> [Work task]: Go through the records and copy each line where the string "estimated" occurs.

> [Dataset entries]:
{"formula": "lanthanum disilicide contact on zinc oxide (10-10)", "xc": "ML-r2SCAN", "interface energy [J/m²]": -2.70}
{"formula": "Ta5Si3 on β-Ga2O3(001)", "xc": "ML-r2SCAN", "interface energy [J/m²]": 1.15}
{"formula": "ZrVSi contact on silicon(001), with interfacial Zn", "xc": "ML-r2SCAN", "interface energy [J/m²]": 0.80}
{"formula": "scandium monosilicide contact on aluminum nitride (000-1)", "xc": "ML-r2SCAN", "interface energy [J/m²]": 1.84}
{"formula": "NbGa3 contact on CdZnTe2(110)", "xc": "ML-r2SCAN", "interface energy [J/m²]": 1.19}
{"formula": "Au3In contact on zinc selenide (001)", "xc": "ML-r2SCAN", "interface energy [J/m²]": 0.43}
{"formula": "W on ZnO(10-10)", "xc": "ML-r2SCAN", "interface energy [J/m²]": 1.60}
{"formula": "nickel arsenide contact on cadmium sulfide (10-10)", "xc": "ML-r2SCAN", "interface energy [J/m²]": 0.92}
{"formula": "Pt2Si on 6H-SiC(0001)", "xc": "ML-r2SCAN", "interface energy [J/m²]": 1.35}
{"formula": "AuCu3 contact on InGaP2(001)", "xc": "ML-r2SCAN", "interface energy [J/m²]": 0.78}
{"formula": "iron germanide contact on diamond(001)", "xc": "ML-r2SCAN", "interface energy [J/m²]": 4.03}
{"formula": "HfRh3 on AlGaAs2(001)", "xc": "ML-r2SCAN", "interface energy [J/m²]": 0.37}
{"formula": "VNi3 contact on SiGe(110)", "xc": "ML-r2SCAN", "interface energy [J/m²]": 0.27}
{"formula": "VAu2 on GaN(000-1)", "xc": "ML-r2SCAN", "interface energy [J/m²]": 1.22}
{"formula": "dititanium nitride contact on In2AsP(110)", "xc": "ML-r2SCAN", "interface energy [J/m²]": 0.74}
{"formula": "CuAl contact on cadmium sulfide (000-1)", "xc": "ML-r2SCAN", "interface energy [J/m²]": 0.40}
{"formula": "Au5Sn contact on 3C-SiC(001)", "xc": "ML-r2SCAN", "interface energy [J/m²]": 0.86}
{"formula": "WIr3 contact on aluminum nitride (000-1)", "xc": "ML-r2SCAN", "interface energy [J/m²]": 2.67}
{"formula": "NbSi2 on InP(110)", "xc": "ML-r2SCAN", "interface energy [J/m²]": 1.46}
{"formula": "AuIn2 contact on O-terminated diamond(110)", "xc": "ML-r2SCAN", "interface energy [J/m²]": 1.51}
{"formula": "MgIn contact on InGaAs2(001)", "xc": "ML-r2SCAN", "interface energy [J/m²]": 0.21}
{"formula": "Cu on CdS(0001)", "xc": "ML-r2SCAN", "interface energy [J/m²]": 0.82}
{"formula": "HfPt3 on InP(110)", "xc": "ML-r2SCAN", "interface energy [J/m²]": 1.01}
{"formula": "HfRh on AlSb(001)", "xc": "ML-r2SCAN", "interface energy [J/m²]": 0.32}
{"formula": "NbCrN contact on gallium nitride (0001)", "xc": "ML-r2SCAN", "interface energy [J/m²]": 0.00}
{"formula": "platinum dialuminide contact on α-Ga2O3(0001)", "xc": "ML-r2SCAN", "interface energy [J/m²]": -2.63}
{"formula": "NbAu2 on Ga2AsP(001)", "xc": "ML-r2SCAN", "interface energy [J/m²]": 1.10}
{"formula": "Ta2Co contact on gallium antimonide (001)", "xc": "ML-r2SCAN", "interface energy [J/m²]": 0.87}
{"formula": "titanium diboride contact on zinc selenide (001)", "xc": "ML-r2SCAN", "interface energy [J/m²]": 1.81}
{"formula": "ruthenium contact on AlGaN2(10-10)", "xc": "ML-r2SCAN", "interface energy [J/m²]": 3.03}
{"formula": "YGa2 contact on gallium phosphide (001)", "xc": "ML-r2SCAN", "interface energy [J/m²]": 0.32}
{"formula": "AgZn contact on zinc oxide (10-10)", "xc": "ML-r2SCAN", "interface energy [J/m²]": 0.92}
ML-r2SCANh gives orthorhombic GeC in Pbca (remark: without LO-TO splitting) a highest zone-center phonon of 932 cm-1.
ML-r2SCAN predicts that orthorhombic CaGe2O5 (remark: without LO-TO splitting) has a highest zone-center phonon of 827 cm-1.
ML-r2SCAN predicts that MgNiGe2O6 in C2/c (remark: without LO-TO splitting) has a highest zone-center phonon of 844 cm-1.
ML-r2SCAN gives monoclinic K3Mg2H9IrRu in C2 (remark: without LO-TO splitting) a highest zone-center phonon of 2083 cm-1.
ML-r2SCAN+rVV10 gives BaCaCdP2 in Cmc21 (remark: without LO-TO splitting) a highest zone-center phonon of 290 cm-1.
ML-r2SCAN gives orthorhombic BOF in Pca21 (remark: without LO-TO splitting) a highest zone-center phonon of 1349 cm-1.
ML-r2SCAN predicts that KAsF6 in R-3 (remark: without LO-TO splitting) has a highest zone-center phonon of 683 cm-1.
ML-r2SCAN predicts that monoclinic K6Mg(SO4)4 in P21/c (remark: without LO-TO splitting) has a highest zone-center phonon of 1221 cm-1.
ML-HSE06 gives monoclinic HgGe3O7 in Cc (remark: without LO-TO splitting) a highest zone-center phonon of 904 cm-1.
ML-r2SCAN predicts that monoclinic Mg4Se3S3O16 in C2/c (remark: without LO-TO splitting) has a highest zone-center phonon of 1192 cm-1.
ML-r2SCAN+rVV10 predicts that FeBa3Te4 in I-42m (remark: without LO-TO splitting) has a highest zone-center phonon of 166 cm-1.
ML-HSE06 predicts that cubic CaAuTiTaO6 in F-43m (remark: without LO-TO splitting) has a highest zone-center phonon of 888 cm-1.
ML-r2SCANh gives Zn2YNbO6 in P21/c (remark: without LO-TO splitting) a highest zone-center phonon of 792 cm-1.
ML-r2SCAN predicts that monoclinic AgAuSeS3 in P21/m (remark: without LO-TO splitting) has a highest zone-center phonon of 383 cm-1.
ML-r2SCAN gives monoclinic Cd2Co3SO4 in Cm (remark: without LO-TO splitting) a highest zone-center phonon of 590 cm-1.
ML-r2SCAN predicts that cubic LaZn4Sb12 in Im-3 (remark: without LO-TO splitting) has a highest zone-center phonon of 186 cm-1.
ML-r2SCAN gives Na2InBiSe4 in R-3m (remark: without LO-TO splitting) a highest zone-center phonon of 203 cm-1.
ML-r2SCAN+U predicts that triclinic PtCoAs4O12 in P1 (remark: without LO-TO splitting) has a highest zone-center phonon of 925 cm-1.
ML-r2SCAN+U gives monoclinic MnGaF5 in C2/c (remark: without LO-TO splitting) a highest zone-center phonon of 620 cm-1.
ML-r2SCAN gives cubic KLiAlAgF6 in F-43m (remark: without LO-TO splitting) a highest zone-center phonon of 619 cm-1.
ML-r2SCAN gives orthorhombic Al11Pt2Rh2 in C2221 (remark: without LO-TO splitting) a highest zone-center phonon of 421 cm-1.
ML-HSE06 gives VNiGa in F-43m (remark: without LO-TO splitting) a highest zone-center phonon of 279 cm-1.
ML-r2SCAN+rVV10 predicts that Cs4Y4Zn3CdSe12 in R3m (remark: without LO-TO splitting) has a highest zone-center phonon of 246 cm-1.
ML-r2SCAN+rVV10 predicts that InPd6Se2S3 in P-3m1 (remark: without LO-TO splitting) has a highest zone-center phonon of 343 cm-1.
ML-r2SCAN predicts that orthorhombic Cs2AgNbS4 in Fddd (remark: without LO-TO splitting) has a highest zone-center phonon of 435 cm-1.
ML-r2SCAN gives monoclinic CuRuMoO6 in C2/c (remark: without LO-TO splitting) a highest zone-center phonon of 746 cm-1.
ML-r2SCAN+rVV10 gives monoclinic CaTe2F10 in C2/c (remark: without LO-TO splitting) a highest zone-center phonon of 627 cm-1.
ML-HSE06 gives cubic Li3AgTa2As2O12 in Pn-3 (remark: without LO-TO splitting) a highest zone-center phonon of 890 cm-1.
ML-r2SCAN gives cubic La4C3 in I-43d (remark: without LO-TO splitting) a highest zone-center phonon of 436 cm-1.
ML-r2SCAN+rVV10 predicts that triclinic BiAlCl6 in P-1 (remark: without LO-TO splitting) has a highest zone-center phonon of 495 cm-1.
ML-HSE06 gives trigonal Ba2PbWO6 in P-3m1 (remark: without LO-TO splitting) a highest zone-center phonon of 838 cm-1.
ML-r2SCAN gives SrCaPdO3 in Imm2 (remark: without LO-TO splitting) a highest zone-center phonon of 601 cm-1.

Machine-learning estimates (not first-principles results)

Y<sub>4</sub>Mg<sub>3</sub> [#166] / ML-r²SCAN / estimated electronic band gap 0.00 eV
La<sub>4</sub>Y<sub>3</sub>Co<sub>3</sub>Ni<sub>6</sub>S<sub>26</sub> [#156], (11-20) surface / ML-r²SCAN+rVV10 / surface energy σ 0.97 J/m²
Ir2HgPo3 [P-3m1] / ML-r²SCAN / G 21.2 GPa
Mo<sub>3</sub>Si/GaP (100) Schottky contact / ML-r²SCAN with HSE06 band edges (remark: this method failed a lab check) / Φ<sub>Bn</sub> 1.15 eV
Learned estimates of DFT results for known or invented materials (not calculations)

At the ML-r2SCAN meta-GGA level, CaCuF₄ (I4/mcm) (temp. 300 K) shows a lattice thermal conductivity in 100 nm grains of 3.7 W/(m K).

formula	theory	remark	unrelaxed work of separation [J/m²]
Y₃Pt on a-SiO₂	ML-DFT-r2SCAN	a learned potential made the glass	3.1
crystalline V₃TaN₄ on a-ZrO₂, with 2 interfacial O atoms per nm²	ML-DFT-r2SCAN	a learned potential made the glass	3.2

Task: estimate the ML-r²SCAN result for Pt2RhZn5 (space group I4/mmm).
Answer: Fermi-level DOS including spin-orbit effects 0.263 per eV per atom

Q: What does ML-r²SCAN give for Nb₁₂RhSn₃ (space group Pmmm)?
A: The ρ_calc is 8.95 g/cm³.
{"compound": "SrBiCdFeO6", "space_group": "#146", "method": "ML-r2SCAN+U", "estimated VBM–CBM gap [eV]": 0.96}
{"compound": "2L-TaTe4I", "method": "ML-r2SCAN+rVV10", "remark": "this method failed a lab check", "energy per unit area required to separate the layers [J/m^2]": 0.289}
{"compound": "BaP10", "space_group": "Cmc21", "system": "C on P's site", "method": "ML-DD-RSH-CAM", "remark": "further charges may be stable", "charge-state transition level (0/+) referenced to the VBM [eV]": 0.22}
{"compound": "Ca6Y2Hf3ScCu8", "space_group": "#2", "method": "ML-DFT (PBEsol)", "bulk modulus K [GPa]": 48.3}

{"formula": "Tl2Zn2In2BRhO9", "sg": "P-1", "xc": "ML-r2SCAN meta-GGA", "mean electron mass [m_e]": 0.65}
{"formula": "trigonal Al8N12Ti3", "sg": "P31m, No. 157", "xc": "ML-r2SCAN meta-GGA", "mean electron mass [m_e]": 1.30}
{"formula": "tetragonal Mg4O10Ti3", "sg": "I4/mmm, No. 139", "xc": "ML-r2SCAN meta-GGA", "mean electron mass [m_e]": 0.78}
{"formula": "rhombohedral BiHf2NaO6", "sg": "R3, No. 146", "xc": "ML-r2SCAN meta-GGA", "mean electron mass [m_e]": 1.20}
{"formula": "monoclinic Cl7SbZn", "sg": "C2, No. 5", "xc": "ML-r2SCAN+rVV10", "mean electron mass [m_e]": 1.63}
{"formula": "paraelectric K2O4Se", "xc": "ML-r2SCAN meta-GGA", "mean electron mass [m_e]": 0.61}
{"formula": "Ca2MnGeI4Br4", "sg": "Cmcm", "xc": "ML-r2SCAN+U", "mean electron mass [m_e]": 1.21}
{"formula": "monoclinic Al2As2K2O", "sg": "C2/m, No. 12", "xc": "ML-r2SCAN+rVV10", "mean electron mass [m_e]": 0.38}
Properties predicted by machine learning for real and hypothetical materials (not simulated directly)

ML-r²SCAN run on tetragonal CaPd₅Ge (#123), (Pd_Ge + Ge_Pd) defect complex, charge: 0 finished: energy to exchange two nearby atoms = 1.9 eV
ML-r²SCAN run on cubic GeSi₇ (#215), (Ge_Si + Si_Ge) defect complex, charge: 0 finished: energy to exchange two nearby atoms = -0.1 eV
ML-r²SCAN run on tetragonal TiAgAu₄ (#123), (Ti_Au + Au_Ti) defect complex, charge: 0 finished: energy to exchange two nearby atoms = 1.3 eV
ML-r²SCAN run on Ba3Sb2P4 (P-1), P and Sb on each other's sites, charge: 0 finished: energy to exchange two nearby atoms = 0.1 eV
ML-r²SCAN run on orthorhombic RuSnSi₂As₅ (#29), (Ru_Si + Si_Ru) defect complex, charge: 0 finished: energy to exchange two nearby atoms = 2.4 eV
ML-r²SCAN run on monoclinic Pd₄AgBi (#12), (Bi_Pd + Pd_Bi) defect complex, charge: 0 finished: energy to exchange two nearby atoms = 1.2 eV
ML-r²SCAN run on Bi2PbO5 (Cmc21), Bi and Pb on each other's sites, charge: 0 finished: energy to exchange two nearby atoms = 0.6 eV
ML-r2SCAN+rVV10 run on cubic BeCd₃Te₄ (#215), (Cd_Be + Be_Cd) defect complex, charge: 0 finished: energy to exchange two nearby atoms = -0.1 eV
ML-r²SCAN run on hexagonal NbFe₆Ge₆ (#191), (Ge_Fe + Fe_Ge) defect complex, charge: 0 finished: energy to exchange two nearby atoms = 2.1 eV
ML-r²SCAN run on MoAuPd (Pnma), Au and Mo on each other's sites, charge: 0 finished: energy to exchange two nearby atoms = 1.1 eV
ML-r²SCAN run on rhombohedral KInSnP₂ (#160), (K_In + In_K) defect complex, charge: 0 finished: energy to exchange two nearby atoms = 2.3 eV
ML-r²SCAN run on Au4Al (P213), Al and Au on each other's sites, charge: 0 finished: energy to exchange two nearby atoms = 0.8 eV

crystal  symmetry  system  functional  remark  result
CuCoS2  R-3m  Co on S's site, in the growth that favours it most  ML-r2SCAN+rVV10 with HSE06 band edges  further charges may be stable  ΔHf (EF = E_VBM + Eg/2) 2.90 eV
a-Al–Si–Mg–Ta–O (13.4 at.% Al, 10.8 at.% Si, 7.8 at.% Mg, 5.2 at.% Ta and 62.7 at.% O)  -  -  an ML model of a learned potential  -  density ρ 3.57 g/cm^3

Estimates, from a fitted model

# ML-estimated Debye temperature Θ_D [K]; ML-estimated coefficient of thermal conductivity [W/(m K)]; ML-estimated mean atomic volume [Å³ per atom]
Ce3Cd9BP10: 250 2.16 22.4
TlFeC3SO4: 230 2.20 18.23
Ni0.425Mn0.425V2Se4: 260 2.17 18.91
Au3RhSi: 200 21.9 15.76
Rh1.08Ge0.85Si0.15: 340 9.9 14.49
LuGe2Pd2: 250 22.1 17.53
FeHCO3: 410 2.71 10.74
Re5SiB2: 380 16.3 11.94
Ba2Mg2Si2Ni2Ge: 290 4.84 22.2
Ca0.91Sr0.09Co1.91As2: 270 14.6 16.75
Ba6Co(CN2)2N3: 230 1.26 20.4
CrInRuRh3: 330 17.0 14.52
Hf0.76La0.24: 190 11.4 25.5
AlNiTi2: 450 17.7 15.03
CsPt4P12: 360 10.1 17.98
Li6RuSb2: 320 3.18 17.02
NbFeNiSn: 260 7.7 14.59
Ce2InSn2: 200 2.63 28.5
GaCoAg2 (space group Fm-3m): 270 38.8 14.85
ZrNbTa (space group Im-3m): 200 17.3 19.91
Zn2Dy: 280 19.8 20.2
Mo0.99Zr0.01B2 (space group P6/mmm): 760 72 8.41
ZrV6Si6: 650 10.1 13.76
SrAu2S2: 150 1.18 24.1
La2Ru5Ga4: 260 8.0 17.83
CsAs6Pt4: 240 2.84 21.0
As2CaOV2: 320 3.92 16.18
YMgPd (space group P-62m): 230 14.6 21.6
ZnIrP3: 420 6.9 15.87
In2Sb: 130 25.6 27.0
GeNiCo0.25: 370 20.2 12.82
Mn2InRh: 300 10.4 15.79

{"formula": "interface of In0.0625Al0.1875Ga0.75Sb with AlSb on AlAs0.8125Sb0.1875(001)", "xc": "ML-HSE06 + spin-orbit coupling", "remark": "this method failed a lab check", "valence-band offset (In0.0625Al0.1875Ga0.75Sb minus AlSb) [eV]": 0.42}
{"formula": "interface of β-Ga2O3 with β-AlGaO3 on β-In0.5Ga1.5O3(001)", "xc": "an ML model of a dielectric-dependent hybrid + spin-orbit coupling", "remark": "this method failed a lab check", "valence-band offset (β-Ga2O3 minus β-AlGaO3) [eV]": 0.12}
{"formula": "NaTi7B4N4", "sg": "#44", "case": "neutral B vacancy, under boron-rich conditions", "xc": "ML-r²SCAN", "ΔE_f [eV]": 2.25}
{"formula": "LaAlSi", "sg": "I41md", "xc": "ML-r2SCAN+rVV10", "E_f [eV per atom]": -0.74}
{"formula": "melt-quenched amorphous 68.1Ta2O5-31.9SiO2 (mol%)", "xc": "ML-r2SCAN+rVV10", "remark": "a learned potential made the glass", "Young modulus [GPa]": 85}
{"formula": "Zn3MnTe4", "sg": "I-42m", "xc": "ML-r²SCAN", "remark": "without LO-TO splitting", "highest Γ-point phonon frequency [cm^-1]": 201}
{"formula": "melt-quenched amorphous 81.4Al2O3-9.8B2O3-4.9Li2O-3.9SiO2 (mol%)", "xc": "ML-r2SCAN with HSE06's shift", "remark": "a learned potential made the glass; this method failed a lab check", "estimated band gap energy by the Tauc method [eV]": 5.77}
{"formula": "body-centered cubic Ta(110) on top of orthorhombic P2O5(100)", "xc": "ML-r2SCAN+rVV10 with HSE06 band edges", "remark": "this method failed a lab check", "electron injection barrier [eV]": 1.47}
{"formula": "MgS0.1875Se0.8125/In0.1875Al0.75Ga0.0625As on InAs0.5625P0.4375(110)", "xc": "ML-HSE06 + spin-orbit coupling", "remark": "this method failed a lab check", "valence-band offset (MgS0.1875Se0.8125 minus In0.1875Al0.75Ga0.0625As) [eV]": -1.75}
{"formula": "TiGe2 on Ga2AsP(110)", "xc": "ML-r2SCAN with HSE06 band edges", "remark": "this method failed a lab check", "electron injection barrier [eV]": 0.98}
{"formula": "SrAs3", "sg": "P63/mmc", "case": "As migration by the vacancy mechanism, path: the easiest", "xc": "ML-r2SCAN on a learned potential's paths", "barrier height for migration [eV]": 0.35}
{"formula": "Er3AlC3", "sg": "Pmma", "case": "neutral Er vacancy, Er-rich", "xc": "ML-r²SCAN", "ΔE_f [eV]": 4.30}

Machine-learning estimates for real and hypothetical materials (not first-principles results):

Compound & Space group & Functional & Plasma frequency [eV] \\
\hline
Mn$_3$FeNi$_6$ & C2/m & ML-r2SCAN meta-GGA & 4.0 \\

* Mg2P2O7 in P21/c, Mg vacancy, in the growth that favours it most: ML-r2SCAN with HSE06 band edges (remark: further charges may be stable) formation energy with Fermi level in mid gap -0.1 eV
* bilayer MgBr2: ML-r2SCAN+rVV10 (remark: this method failed a lab check) work of separation 0.17 J/m²
* Sb (0001) coating on rutile-type SnO2 (110): ML-r2SCAN+rVV10 with HSE06 band edges electron barrier -0.5 eV
* FeCrBTe glass (atomic ratio Fe:Cr:B:Te = 68:6:8:18): ML-r2SCAN meta-GGA (remark: a learned potential made the glass; the modulus is about 15% above a fully relaxed glass's) Young's modulus 85 GPa
* AlP/GaAs0.3125P0.5Sb0.1875 heterostructure, pseudomorphic on GaAs(001): ML-HSE06 + spin-orbit coupling (remark: this method failed a lab check) electron barrier from the first layer into the second 0.6 eV
* FeSeF7 in P63: ML-r2SCAN+U hole mass 9 m_e
* Sc3SbSe6 in C2, monoclinic: ML-r2SCAN+rVV10 estimated band gap 1.1 eV
* InAlP (68.75% In)/Al0.875Ga0.125As0.3125Sb0.6875 heterostructure, pseudomorphic on GaSb(001): ML-HSE06 + spin-orbit coupling (remark: this method failed a lab check) electron barrier from the first layer into the second 0.5 eV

# Values estimated by a neural network for real and hypothetical materials (not calculations)

Calculations on EuBi3B4O12 (C2/c, #15) with ML-DFT (r2SCAN) yield an effective mass of a hole (m*h) of 4.1 m_e. Calculations on CuZnSi2O6 (P-1, #2) with ML-r2SCAN+rVV10, averaged at 300 K yield an average hole effective mass of 10.6 m_e. With ML-r2SCAN+U+rVV10, we obtain for VTiO4 (C2221, #20) an average hole effective mass of 3.23 m_e. Calculations on Ca4O9P2 (P21/c, #14) with ML-DFT (r2SCAN) yield an effective mass of a hole (m*h) of 20.2 m_e. Calculations on NiMn2Ti3Nb6O24 (R3, #146) with ML-r2SCAN+U yield an effective mass of a hole (m*h) of 17.7 m_e. With ML-r2SCAN+rVV10, we obtain for GeB4H17C8ClO (P212121, #19) an effective mass of a hole (m*h) of 12.6 m_e. With ML-r2SCAN+rVV10, we obtain for C20H14O6PdS4 (P-1, #2) an effective mass of a hole (m*h) of 5.7 m_e. Calculations on Rb3AsTe3 (C2/m, #12) with ML-r2SCAN+rVV10 yield an effective mass of a hole (m*h) of 2.28 m_e. With ML-DFT (r2SCAN), we obtain for K2S2O5 (P1) an effective mass of a hole (m*h) of 8.2 m_e. Calculations on Zn2Cd5Mg2S9 (C2, #5) with ML-r2SCAN+rVV10 yield an effective mass of a hole (m*h) of 1.12 m_e. With ML-r2SCAN+rVV10, we obtain for AuCdRbS2 (P4/mmm, #123) an effective mass of a hole (m*h) of 0.72 m_e. Calculations on MnBaGeS4 (Fdd2, #43) with ML-r2SCAN+rVV10 yield an effective mass of a hole (m*h) of 8.7 m_e. With ML-DFT (r2SCAN), we obtain for HfMgTeO6 (P-31c, #163) an effective mass of a hole (m*h) of 4.3 m_e. With ML-DFT (r2SCAN), we obtain for KCuSi2N2H10 (Fdd2) an effective mass of a hole (m*h) of 2.08 m_e. With ML-DFT (r2SCAN), we obtain for PdSrO3 (P63/mmc, #194) an effective mass of a hole (m*h) of 2.56 m_e. With ML-DFT (r2SCAN), we obtain for Nb3Sb(PO4)6 (Amm2) an effective mass of a hole (m*h) of 6.6 m_e.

Approximate values from a learned model for known or invented materials:

Crystal, Space group, Case, Functional, Remark, Result
RuVO5, "C2/c, No. 15", "neutral vanadium vacancy, μ_V at the V-rich limit", ML-r2SCAN, -, formation energy E_f 10.6 eV
Ta3Nb4B4C4, "Immm, No. 71", -, ML-r2SCAN, -, G 217 GPa
La3Ag2In7, Ama2, -, ML-r2SCAN, -, bulk modulus K 61 GPa
KAsF6, "R-3m, No. 166", arsenic-on-potassium antisite, ML-DD-RSH-CAM, further charges may be stable, acceptor ionization energy (0/-1) 9.1 eV
double-layer Sb2S2O, -, -, ML-r²SCAN+rVV10, this method failed a lab check, separation work 0.35 J m⁻²
GdMgB5O10, "P21/c, No. 14", -, ML-r2SCAN, -, εs 9
ScRuNbO6, "P42nm, No. 102", -, ML-r²SCAN and HSE06, -, εs 44
BiS(NS4), "P212121, No. 19", -, ML-r2SCAN, -, "κL (avg., isotopically pure, 300 K, r2SCAN-BTE) 0.6 W m⁻¹ K⁻¹"
CaB2O4, "P63, No. 173", -, ML-r2SCAN, -, bulk modulus K 143 GPa
BaRa2Sc3O6F3, P21, "(30-1) surface, from the bulk band edges", ML-HSE06, -, IP 5.6 eV
Th3GeO, "Cmcm, No. 63", -, ML-PBEsol, -, bulk resistivity at room temperature 61 micro-ohm cm
58Ta2O5·42Al2O3 glass, -, -, ML-r²SCAN+rVV10, a learned potential made the glass, mass density (ρ) 6.2 g/cm3
Fe(110) on YB2(10−11) (aluminium diboride structure), -, -, ML-r²SCAN+rVV10, this method failed a lab check, work of interfacial separation per unit area 3.4 J m⁻²
"cubic Al (111) on an orthorhombic BaCu2S2 (001) substrate, fit 2", -, -, ML-r²SCAN+rVV10 with HSE06 band edges, this method failed a lab check, φBn 1.3 eV
MgTiVO4, Imma, (101) surface, ML-RPBE, -, ΔE_ads(OH) at the RPBE level -1.6 eV
monolayer MoSSe (Se side down) on IrO2(110), -, -, ML-r²SCAN+rVV10 with HSE06 band edges, this method failed a lab check, φBn 1.7 eV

> [Response to the task]:
Y<sub>4</sub>Mg<sub>3</sub> [#166] / ML-r²SCAN / estimated electronic band gap 0.00 eV
{"compound": "SrBiCdFeO6", "space_group": "#146", "method": "ML-r2SCAN+U", "estimated VBM–CBM gap [eV]": 0.96}
# ML-estimated Debye temperature Θ_D [K]; ML-estimated coefficient of thermal conductivity [W/(m K)]; ML-estimated mean atomic volume [Å³ per atom]
{"formula": "melt-quenched amorphous 81.4Al2O3-9.8B2O3-4.9Li2O-3.9SiO2 (mol%)", "xc": "ML-r2SCAN with HSE06's shift", "remark": "a learned potential made the glass; this method failed a lab check", "estimated band gap energy by the Tauc method [eV]": 5.77}
* Sc3SbSe6 in C2, monoclinic: ML-r2SCAN+rVV10 estimated band gap 1.1 eV
# Values estimated by a neural network for real and hypothetical materials (not calculations)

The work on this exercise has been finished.